Go through the entries below and give the number of lines that have the string "structures", and only that.

◇ ◇ ◇ ◇ ◇ ◇ ◇

Relaxed structures from a DFT study of an adlayer of atomic I on Al-terminated Al3Ta(110)

They can include metastable forms and reference structures, such as a clean host or a free molecule. Learned potentials proposed many of the starting structures, and made any amorphous part.

A slab (Al66I12Ta18), relaxed in rev-vdW-DF2 with the first 48 atoms held:
96
Lattice="10.8783 0 0 -2.7196 12.8247 0 0 0 25" pbc="T T F"
Al 1.36 2.138 6
Al 4.079 2.138 6
Al 6.799 2.138 6
Al 9.518 2.138 6
Al -1.36 6.412 6
Al 1.36 6.412 6
Al 4.079 6.412 6
Al 6.799 6.412 6
Al -1.36 10.687 6
Al 1.36 10.687 6
Al 4.079 10.687 6
Al 6.799 10.687 6
Al 0 0 7.36
Ta 2.72 0 7.36
Al 5.439 0 7.36
Ta 8.159 0 7.36
Ta 0 4.275 7.36
Al 2.72 4.275 7.36
Ta 5.439 4.275 7.36
Al 8.159 4.275 7.36
Al 0 8.55 7.36
Ta 2.72 8.55 7.36
Al 5.439 8.55 7.36
Ta 8.159 8.55 7.36
Al 1.36 2.138 8.72
Al 4.079 2.138 8.72
Al 6.799 2.138 8.72
Al 9.518 2.138 8.72
Al -1.36 6.412 8.72
Al 1.36 6.412 8.72
Al 4.079 6.412 8.72
Al 6.799 6.412 8.72
Al -1.36 10.687 8.72
Al 1.36 10.687 8.72
Al 4.079 10.687 8.72
Al 6.799 10.687 8.72
Ta 0 0 10.079
Al 2.72 0 10.079
Ta 5.439 0 10.079
Al 8.159 0 10.079
Al 0 4.275 10.079
Ta 2.72 4.275 10.079
Al 5.439 4.275 10.079
Ta 8.159 4.275 10.079
Ta 0 8.55 10.079
Al 2.72 8.55 10.079
Ta 5.439 8.55 10.079
Al 8.159 8.55 10.079
Al 1.375 2.134 11.416
Al 4.09 2.135 11.421
Al 1.339 6.427 11.405
Al 4.066 6.394 11.431
Al 6.784 6.396 11.378
Al 9.51 6.393 11.428
Al -1.368 10.686 11.447
Al 1.347 10.691 11.37
Al 4.076 10.686 11.445
Al 6.802 10.715 11.389
Al 6.812 2.133 11.489
Al 9.539 2.116 11.459
Ta 0.01 4.275 12.701
Ta 2.713 0.002 12.841
Ta 5.45 4.246 12.834
Ta 2.668 8.53 12.809
Ta 8.186 0.025 12.887
Al 8.196 4.224 12.854
Al 2.748 4.258 12.945
Al -0.078 8.478 12.921
Al 5.334 8.507 12.918
Ta 8.124 8.503 12.858
Al 2.746 12.798 12.919
Al 0.03 0.054 13.017
Al 6.772 6.386 13.946
Al 6.719 10.526 13.943
Al 1.334 10.616 13.922
Al 1.353 6.241 14.021
Al 1.324 2.227 14.129
Al 4.076 2.166 14.118
Al 4.033 6.367 14.24
Al 9.563 2.326 14.26
Al -1.306 6.27 14.264
Al -1.429 10.594 14.268
Al 4.033 10.616 14.256
Al 6.775 1.924 14.364
I 6.705 4.433 15.729
I 1.41 8.36 15.651
I 6.672 12.339 15.739
I 0.887 12.447 15.728
I 6.912 8.29 15.793
I 2.662 2.879 16.386
I 9.886 2.639 16.886
I -1.151 6.298 16.92
I 3.914 6.325 16.903
I 3.923 10.413 16.907
I 6.355 1.378 17.014
I -1.48 10.377 17.006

◇ ◇ ◇ ◇ ◇ ◇ ◇

WRITTEN REPLY: 2